◆ THE TASK ◆
In the records below, find the line with "0.14 per eV per atom |" and the line with "DFT results"; return exactly those lines and every line between them.

◆ DATA FOR ANALYSIS ◆
| compound | space group | system | experiment | functional | result |
|---|---|---|---|---|---|
| Sr2NiTiO6 | Fm-3m | - | - | r2SCAN+rVV10 | mass per unit volume 5.68 g/cm^3; energy above the convex hull of competing phases 53 meV atom⁻¹; cohesive energy 5.80 eV/atom |
| AgSb2Se3Br | P21/m, monoclinic | - | - | r²SCAN | mass per unit volume 5.57 g/cm^3; energy above the convex hull of competing phases 30 meV atom⁻¹; cohesive energy 2.73 eV/atom |
| RbInSb2Te4 | R-3m, rhombohedral | - | - | r2SCAN+rVV10 | mass per unit volume 5.77 g/cm^3; energy above the convex hull of competing phases 106 meV atom⁻¹; cohesive energy 2.78 eV/atom |
| LiMgSb | P4/nmm, tetragonal | - | - | r²SCAN | mass per unit volume 3.47 g/cm^3; cohesive energy 2.55 eV/atom |
| Tl2Ge2Se5 | C2/c | - | density 6 g/cm³ (Tl4Ge4S10 type, X-ray density, X-ray diffraction) | r2SCAN+rVV10 | mass per unit volume 6.06 g/cm^3; energy above the convex hull of competing phases -15 meV atom⁻¹; cohesive energy 3.33 eV/atom |
| YThTe4I | Pmm2, orthorhombic | - | - | r2SCAN+rVV10 | mass per unit volume 5.82 g/cm^3; cohesive energy 4.49 eV/atom |
| LiLuPd2 | I4/mmm | - | - | r²SCAN | mass per unit volume 9.64 g/cm^3; cohesive energy 4.24 eV/atom; DOS at the Fermi level 0.322 per eV per atom |
| RbGaO2 | Cmce, orthorhombic | spin polarization neglected | - | r²SCAN | mass per unit volume 4.45 g/cm^3; cohesive energy 4.31 eV/atom |
| Ge4Te3I2 | Cm, monoclinic | - | - | r2SCAN+rVV10 | mass per unit volume 5.72 g/cm^3; energy above the convex hull of competing phases 17 meV atom⁻¹; cohesive energy 3.08 eV/atom |
| Li2CaC | Fm-3m, cubic | - | - | r²SCAN | mass per unit volume 2.29 g/cm^3; energy above the convex hull of competing phases 597 meV atom⁻¹; cohesive energy 2.74 eV/atom |
| LiMgSi | F-43m, cubic | - | - | GGA-PBEsol | mass per unit volume 1.64 g/cm^3; DOS at the Fermi level 0.56 per eV per atom |
| Ba2SrCl6 | I4/mmm, tetragonal | - | - | r2SCAN+rVV10 | mass per unit volume 3.44 g/cm^3; energy above the convex hull of competing phases 25 meV atom⁻¹; cohesive energy 4.56 eV/atom |
| Na2Hg3PbBi4 | P4/mmm, tetragonal | - | - | r2SCAN+rVV10 | mass per unit volume 9.84 g/cm^3; energy above the convex hull of competing phases 67 meV atom⁻¹; cohesive energy 1.88 eV/atom; DOS at the Fermi level 0.41 per eV per atom |
| Pd3Cd | I4/mmm, tetragonal | - | - | r²SCAN | mass per unit volume 11.29 g/cm^3; energy above the convex hull of competing phases -15 meV atom⁻¹; cohesive energy 3.64 eV/atom; DOS at the Fermi level 0.54 per eV per atom |
| KCrSbO6 | P21/m, monoclinic | - | - | r²SCAN | mass per unit volume 3.38 g/cm^3; energy above the convex hull of competing phases 32 meV atom⁻¹; cohesive energy 4.43 eV/atom |
| Na2SO4·H2O | P1 | - | - | GGA-PBEsol | mass per unit volume 1.99 g/cm^3 |
| K3Ba2Bi3 | I4cm, tetragonal | - | - | r2SCAN+rVV10 | mass per unit volume 4.89 g/cm^3; cohesive energy 2.65 eV/atom |
| Nb2Be2Al | P4/mbm | - | - | r²SCAN | mass per unit volume 5.70 g/cm^3; energy above the convex hull of competing phases 48 meV atom⁻¹; cohesive energy 5.10 eV/atom; DOS at the Fermi level 0.49 per eV per atom |
| TlAcSe2 | I41/amd, tetragonal | - | - | r²SCAN | mass per unit volume 7.26 g/cm^3; energy above the convex hull of competing phases 34 meV atom⁻¹; cohesive energy 4.30 eV/atom |
| KGeSiH | P-3m1, trigonal | - | - | r²SCAN | mass per unit volume 2.85 g/cm^3; energy above the convex hull of competing phases 0 meV atom⁻¹; cohesive energy 3.12 eV/atom |
| BiHgF3 | R3m, rhombohedral | - | - | optB86b-vdW | mass per unit volume 8.09 g/cm^3; energy above the convex hull of competing phases 154 meV atom⁻¹ |
| Li3Ga4 | R3m, rhombohedral | - | - | r²SCAN | mass per unit volume 4.45 g/cm^3; cohesive energy 2.65 eV/atom; DOS at the Fermi level 0.22 per eV per atom |
| Ba2Ga2H9F | R3, rhombohedral | - | - | GGA-PBE | mass per unit volume 3.82 g/cm^3; energy above the convex hull of competing phases 63 meV atom⁻¹; cohesive energy 2.76 eV/atom |
| Li2BiI2 | P-3m1 | - | - | r2SCAN+rVV10 | mass per unit volume 4.75 g/cm^3; energy above the convex hull of competing phases 54 meV atom⁻¹; cohesive energy 2.78 eV/atom |
| ZnAu2Br3Cl | Ima2, orthorhombic | - | - | r2SCAN+rVV10 | mass per unit volume 6.27 g/cm^3; energy above the convex hull of competing phases 105 meV atom⁻¹; cohesive energy 2.63 eV/atom |
| LuAlF6 | R-3, rhombohedral | - | - | r²SCAN | mass per unit volume 4.64 g/cm^3; energy above the convex hull of competing phases 29 meV atom⁻¹; cohesive energy 5.75 eV/atom |
| MoBe4C3 | R-3m, rhombohedral | - | - | r²SCAN | mass per unit volume 4.57 g/cm^3; energy above the convex hull of competing phases 89 meV atom⁻¹; cohesive energy 5.63 eV/atom; DOS at the Fermi level 0.10 per eV per atom |
| CsK2Sb | Fm-3m | - | - | r2SCAN+rVV10 | mass per unit volume 3.54 g/cm^3; energy above the convex hull of competing phases -33 meV atom⁻¹; cohesive energy 1.95 eV/atom |
| CsNaAc2O4 | P3m1, trigonal | - | - | GGA-PBEsol | mass per unit volume 7.10 g/cm^3 |
| Ta2PdS6 | C2/m | - | - | optB86b-vdW | mass per unit volume 6.30 g/cm^3; energy above the convex hull of competing phases -23 meV atom⁻¹; DOS at the Fermi level 0.14 per eV per atom |
| KSnP | R3m | - | - | r2SCAN+rVV10 | mass per unit volume 3.59 g/cm^3; energy above the convex hull of competing phases 8 meV atom⁻¹; cohesive energy 3.10 eV/atom |
| NaYSe2 | R-3m, rhombohedral | - | - | r2SCAN+rVV10 | mass per unit volume 4.45 g/cm^3; energy above the convex hull of competing phases -155 meV atom⁻¹; cohesive energy 4.71 eV/atom |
DFT results

PET-OMat-S (machine-learned potential) predicts that CrFeNb2Ru2 in No. 12 has an arithmetic mean of the Voigt and Reuss shear moduli of 63.84 GPa, a polycrystalline Young's modulus (Hill) of 173.2 GPa, a maximum phonon frequency at Γ (simulation cell) of 309.6 cm⁻¹, an alloy formation enthalpy from the R-3m parent compounds Nb2CrFe3 and Nb2CrRu3 of -10.19 meV per atom, a VRH Poisson's ratio of 0.356 and a longitudinal acoustic velocity (polycrystalline average) of 5.507 km/s.
SevenNet-l3i5 (machine-learned potential) predicts that Al7Co5Pt2 in No. 10 has an arithmetic mean of the Voigt and Reuss shear moduli of 54.74 GPa, a polycrystalline Young's modulus (Hill) of 150.1 GPa, a maximum phonon frequency at Γ (simulation cell) of 391.1 cm⁻¹, a VRH Poisson's ratio of 0.370, a longitudinal acoustic velocity (polycrystalline average) of 5.657 km/s and a polycrystalline shear wave velocity of 2.566 km/s.
EAM (force field) predicts that CoFe3NiPt5 in No. 6 has an arithmetic mean of the Voigt and Reuss shear moduli of 57.82 GPa, a polycrystalline Young's modulus (Hill) of 159.3 GPa, a maximum phonon frequency at Γ (simulation cell) of 238.4 cm⁻¹, an alloy formation enthalpy from the P2/m parent compounds Fe3Pt5Ni2 and Fe3Pt5Co2 of 0.133 meV per atom, a VRH Poisson's ratio of 0.378 and a longitudinal acoustic velocity (polycrystalline average) of 4.238 km/s.
MACE-MPA-0 (machine-learned potential) gives TaMoAs2 in P-3m1 an arithmetic mean of the Voigt and Reuss shear moduli of 101.2 GPa, a polycrystalline Young's modulus (Hill) of 255.8 GPa, a c11 of 231.1 GPa, a c12 of 108.8 GPa, a c13 of 151.5 GPa and a c33 of 450.5 GPa.
MACE-MPA-0 (machine-learned potential) gives CoCu8 in I4/mmm an arithmetic mean of the Voigt and Reuss shear moduli of 50.75 GPa, a polycrystalline Young's modulus (Hill) of 135.2 GPa, a c11 of 221.3 GPa, a c12 of 60.79 GPa, a c13 of 119.6 GPa and a c33 of 164.2 GPa.
PET-OMAD-S (machine-learned potential) gives AlAs2BGaP in No. 5 an arithmetic mean of the Voigt and Reuss shear moduli of 48.29 GPa, a polycrystalline Young's modulus (Hill) of 122.5 GPa, a maximum phonon frequency at Γ (simulation cell) of 611.8 cm⁻¹, an alloy formation enthalpy from the Imm2 parent compounds GaAlBP3 and GaAlBAs3 of 5.310 meV per atom, a VRH Poisson's ratio of 0.269 and a Vickers hardness H_V from an empirical formula of 7.292 GPa.
MACE-MPA-0 (machine-learned potential) predicts that Ru2CoAg in P3m1 has an arithmetic mean of the Voigt and Reuss shear moduli of 88.36 GPa, a polycrystalline Young's modulus (Hill) of 229.1 GPa, a c11 of 383.8 GPa, a c12 of 142.7 GPa, a c13 of 95.34 GPa and a c33 of 282.5 GPa.
PBEsol+D3(BJ) predicts that Cd3MgS4 in No. 215 has an arithmetic mean of the Voigt and Reuss shear moduli of 14.81 GPa, a polycrystalline Young's modulus (Hill) of 41.16 GPa, an alloy formation enthalpy from the F-43m parent compounds CdS and MgS of 0.212 meV per atom, a VRH Poisson's ratio of 0.390, a longitudinal acoustic velocity (polycrystalline average) of 4.386 km/s and a polycrystalline shear wave velocity of 1.865 km/s.
PET-MAD-S 1.6 (machine-learned potential) predicts that PtRh2V3 in No. 123 has an arithmetic mean of the Voigt and Reuss shear moduli of 95.53 GPa, a polycrystalline Young's modulus (Hill) of 250.5 GPa, a c11 of 391.5 GPa, a c12 of 102.8 GPa, a c13 of 165.7 GPa and a c33 of 338.3 GPa.
PET-OMat-S (machine-learned potential) gives Ga2N2Nb5Ta in No. 38 an arithmetic mean of the Voigt and Reuss shear moduli of 79.53 GPa, a polycrystalline Young's modulus (Hill) of 209.3 GPa, a maximum phonon frequency at Γ (simulation cell) of 592.9 cm⁻¹, an alloy formation enthalpy from the Cmcm parent compounds Ta3GaN and Nb3GaN of -4.054 meV per atom, a VRH Poisson's ratio of 0.316 and a longitudinal acoustic velocity (polycrystalline average) of 5.702 km/s.
PET-OMAD-S (machine-learned potential) gives Sn7Ti10 in No. 162 an arithmetic mean of the Voigt and Reuss shear moduli of 57.42 GPa, a polycrystalline Young's modulus (Hill) of 145.5 GPa, a c11 of 190.0 GPa, a c12 of 75.84 GPa, a c13 of 49.09 GPa and a c33 of 208.9 GPa.
r2SCAN predicts that BaIn2P2 in No. 12 has an arithmetic mean of the Voigt and Reuss shear moduli of 34.30 GPa, a polycrystalline Young's modulus (Hill) of 84.68 GPa, a VRH Poisson's ratio of 0.234, a longitudinal acoustic velocity (polycrystalline average) of 4.418 km/s, a polycrystalline shear wave velocity of 2.602 km/s and a Θ_D (elastic) of 282.3 K.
First-principles data

| crystal | space group | case | functional | remark | result |
|---|---|---|---|---|---|
| Cr<sub>4</sub>SbSe<sub>8</sub> | R-3m, rhombohedral | neutral missing Se atom (V<sub>Se</sub>) (3-fold site), supercell of 26 atoms | DFT-HSE06 | - | total spin magnetic moment of the cell 24 μ_B; largest atomic spin magnetic moment 3.387 μ_B |
| GaAl<sub>5</sub>N<sub>4</sub>P<sub>2</sub> | Cm, monoclinic | neutral antisite Al on the P sublattice (Al<sub>P</sub>) (site 2 of 2), supercell of 24 atoms | SCAN+rVV10 | doubtful | total spin magnetic moment of the cell 0.375 μ_B; largest atomic spin magnetic moment 0.039 μ_B |
| CrPd<sub>14</sub>Ga | P4/mmm, tetragonal | neutral interstitial B atom (B<sub>i</sub>), supercell of 32 atoms | DFT-HSE06 | doubtful | total spin magnetic moment of the cell 3.317 μ_B |
| CdZn<sub>2</sub>O<sub>3</sub> | Pm, monoclinic | Fe dopant on a Zn site (Fe<sub>Zn</sub>) (site 2 of 4), 1-in-8 replacement | DFT (LDA) | doubtful: the moment doesn't fit the electron count, so bands are partly filled on this k-mesh | total spin magnetic moment of the cell 4.564 μ_B; largest atomic spin magnetic moment 3.881 μ_B |
| magnesium acetylide | P4<sub>2</sub>/mnm, tetragonal | Co dopant on a Mg site (Co<sub>Mg</sub>), 1-in-16 replacement | DFT-r2SCAN | - | total spin magnetic moment of the cell 1 μ_B; largest atomic spin magnetic moment 1.036 μ_B |
| Ba<sub>3</sub>Ta<sub>2</sub>O<sub>8</sub> | R-3m, rhombohedral | W dopant on a Ta site (W<sub>Ta</sub>), 1-in-4 replacement | DFT-PBEsol | - | total spin magnetic moment of the cell 0.927 μ_B; largest atomic spin magnetic moment 0.330 μ_B |
| 2H-cuprous aluminate | P6<sub>3</sub>/mmc, hexagonal | Zn dopant on a Cu site (Zn<sub>Cu</sub>), 1-in-8 replacement | BEEF-vdW | - | total spin magnetic moment of the cell 0.938 μ_B; largest atomic spin magnetic moment 0.184 μ_B |
| Mg<sub>3</sub>VO<sub>4</sub> | P2/c, monoclinic | neutral missing O atom (Va<sub>O</sub>) (next to 4 Mg and 2 V), supercell of 32 atoms | DFT-PBEsol | - | total spin magnetic moment of the cell 0.000 μ_B; largest atomic spin magnetic moment 2.056 μ_B |
| NiAs-type barium monoxide | P6<sub>3</sub>/mmc, hexagonal | W dopant on a Ba site (W<sub>Ba</sub>), 1-in-18 replacement | DFT-PBEsol | doubtful: the moment doesn't fit the electron count, so bands are partly filled on this k-mesh | total spin magnetic moment of the cell 2.5 μ_B; largest atomic spin magnetic moment 0.713 μ_B |
| Ga<sub>5</sub>N<sub>2</sub>As<sub>2</sub>Sb | R3m, rhombohedral | Si dopant on an As site (Si<sub>As</sub>) (site 1 of 2), 1-in-8 replacement | MS1 | doubtful: the moment doesn't fit the electron count, so bands are partly filled on this k-mesh | total spin magnetic moment of the cell 0.509 μ_B; largest atomic spin magnetic moment 0.026 μ_B |
| Mg<sub>2</sub>Al<sub>2</sub>S<sub>2</sub>Se<sub>3</sub> | - | neutral antisite Al on the Mg sublattice (Al<sub>Mg</sub>) in a sheet, supercell of 36 atoms | DFT-r2SCAN | doubtful | total spin magnetic moment of the cell 0.333 μ_B; largest atomic spin magnetic moment 0.013 μ_B |
| zinc-blende cadmium sulphide | F-43m, cubic | Ti dopant on a Cd site (Ti<sub>Cd</sub>), 1-in-16 replacement | DFT-r2SCAN | doubtful | total spin magnetic moment of the cell 1.927 μ_B; largest atomic spin magnetic moment 1.478 μ_B |
| SrMoGeO<sub>5</sub> | C2/c, monoclinic | neutral missing O atom (V<sub>O</sub>) (site 1 of 3), supercell of 32 atoms | DFT-PBEsol | - | total spin magnetic moment of the cell 9.995 μ_B; largest atomic spin magnetic moment 1.529 μ_B |
| trirutile nickel tantalate | - | Co dopant on a Ni site (Co<sub>Ni</sub>), 1-in-4 replacement | DFT-r2SCAN | - | total spin magnetic moment of the cell 9 μ_B; largest atomic spin magnetic moment 2.640 μ_B |
| 2H-SiC | P63mc | Ir substituting for Si, 4.17% Ir | DFT-PBEsol | - | total spin magnetic moment of the cell 1 μ_B; largest atomic spin magnetic moment 0.223 μ_B |
| NiB4O7 | Cmcm | Si substituting for B (site 2 of 2), 1 in 16 | DFT-PBEsol | - | total spin magnetic moment of the cell 7 μ_B; largest atomic spin magnetic moment 1.486 μ_B |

◆ YOUR SOLUTION ◆
| Ta2PdS6 | C2/m | - | - | optB86b-vdW | mass per unit volume 6.30 g/cm^3; energy above the convex hull of competing phases -23 meV atom⁻¹; DOS at the Fermi level 0.14 per eV per atom |
| KSnP | R3m | - | - | r2SCAN+rVV10 | mass per unit volume 3.59 g/cm^3; energy above the convex hull of competing phases 8 meV atom⁻¹; cohesive energy 3.10 eV/atom |
| NaYSe2 | R-3m, rhombohedral | - | - | r2SCAN+rVV10 | mass per unit volume 4.45 g/cm^3; energy above the convex hull of competing phases -155 meV atom⁻¹; cohesive energy 4.71 eV/atom |
DFT results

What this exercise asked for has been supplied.